— TASK REQUIREMENTS —
The full listing below should be repeated exactly.
*** RECORDED DATA ***
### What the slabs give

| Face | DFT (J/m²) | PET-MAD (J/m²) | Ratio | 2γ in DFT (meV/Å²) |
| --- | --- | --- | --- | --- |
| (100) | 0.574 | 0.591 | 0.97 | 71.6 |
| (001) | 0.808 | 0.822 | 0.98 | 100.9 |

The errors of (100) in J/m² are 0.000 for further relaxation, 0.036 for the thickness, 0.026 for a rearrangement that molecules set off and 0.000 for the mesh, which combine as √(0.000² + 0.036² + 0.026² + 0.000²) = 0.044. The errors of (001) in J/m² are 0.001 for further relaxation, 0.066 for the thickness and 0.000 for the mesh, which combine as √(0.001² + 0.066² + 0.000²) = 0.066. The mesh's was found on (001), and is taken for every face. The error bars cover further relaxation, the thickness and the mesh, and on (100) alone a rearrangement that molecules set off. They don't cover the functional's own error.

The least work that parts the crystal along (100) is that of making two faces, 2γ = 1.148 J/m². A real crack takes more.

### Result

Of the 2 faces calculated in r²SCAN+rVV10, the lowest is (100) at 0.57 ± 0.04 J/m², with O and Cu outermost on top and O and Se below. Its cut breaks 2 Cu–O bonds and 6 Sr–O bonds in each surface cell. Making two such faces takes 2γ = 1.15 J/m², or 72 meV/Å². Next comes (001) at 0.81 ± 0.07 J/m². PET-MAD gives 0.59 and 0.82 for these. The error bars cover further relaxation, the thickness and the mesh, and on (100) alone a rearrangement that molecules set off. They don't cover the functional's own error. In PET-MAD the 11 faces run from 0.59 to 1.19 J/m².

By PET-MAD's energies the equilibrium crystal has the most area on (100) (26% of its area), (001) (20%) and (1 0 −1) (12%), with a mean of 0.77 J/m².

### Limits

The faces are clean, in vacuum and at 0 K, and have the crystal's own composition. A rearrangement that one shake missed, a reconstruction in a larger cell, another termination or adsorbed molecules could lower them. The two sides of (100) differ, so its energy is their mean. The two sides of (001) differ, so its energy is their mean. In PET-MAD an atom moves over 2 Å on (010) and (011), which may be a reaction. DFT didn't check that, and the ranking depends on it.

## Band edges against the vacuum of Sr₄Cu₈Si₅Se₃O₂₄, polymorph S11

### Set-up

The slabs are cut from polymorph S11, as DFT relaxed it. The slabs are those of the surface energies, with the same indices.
*** End of RECORDED DATA ***
— WRITTEN SOLUTION —
### What the slabs give

| Face | DFT (J/m²) | PET-MAD (J/m²) | Ratio | 2γ in DFT (meV/Å²) |
| --- | --- | --- | --- | --- |
| (100) | 0.574 | 0.591 | 0.97 | 71.6 |
| (001) | 0.808 | 0.822 | 0.98 | 100.9 |

The errors of (100) in J/m² are 0.000 for further relaxation, 0.036 for the thickness, 0.026 for a rearrangement that molecules set off and 0.000 for the mesh, which combine as √(0.000² + 0.036² + 0.026² + 0.000²) = 0.044. The errors of (001) in J/m² are 0.001 for further relaxation, 0.066 for the thickness and 0.000 for the mesh, which combine as √(0.001² + 0.066² + 0.000²) = 0.066. The mesh's was found on (001), and is taken for every face. The error bars cover further relaxation, the thickness and the mesh, and on (100) alone a rearrangement that molecules set off. They don't cover the functional's own error.

The least work that parts the crystal along (100) is that of making two faces, 2γ = 1.148 J/m². A real crack takes more.

### Result

Of the 2 faces calculated in r²SCAN+rVV10, the lowest is (100) at 0.57 ± 0.04 J/m², with O and Cu outermost on top and O and Se below. Its cut breaks 2 Cu–O bonds and 6 Sr–O bonds in each surface cell. Making two such faces takes 2γ = 1.15 J/m², or 72 meV/Å². Next comes (001) at 0.81 ± 0.07 J/m². PET-MAD gives 0.59 and 0.82 for these. The error bars cover further relaxation, the thickness and the mesh, and on (100) alone a rearrangement that molecules set off. They don't cover the functional's own error. In PET-MAD the 11 faces run from 0.59 to 1.19 J/m².

By PET-MAD's energies the equilibrium crystal has the most area on (100) (26% of its area), (001) (20%) and (1 0 −1) (12%), with a mean of 0.77 J/m².

### Limits

The faces are clean, in vacuum and at 0 K, and have the crystal's own composition. A rearrangement that one shake missed, a reconstruction in a larger cell, another termination or adsorbed molecules could lower them. The two sides of (100) differ, so its energy is their mean. The two sides of (001) differ, so its energy is their mean. In PET-MAD an atom moves over 2 Å on (010) and (011), which may be a reaction. DFT didn't check that, and the ranking depends on it.

## Band edges against the vacuum of Sr₄Cu₈Si₅Se₃O₂₄, polymorph S11

### Set-up

The slabs are cut from polymorph S11, as DFT relaxed it. The slabs are those of the surface energies, with the same indices.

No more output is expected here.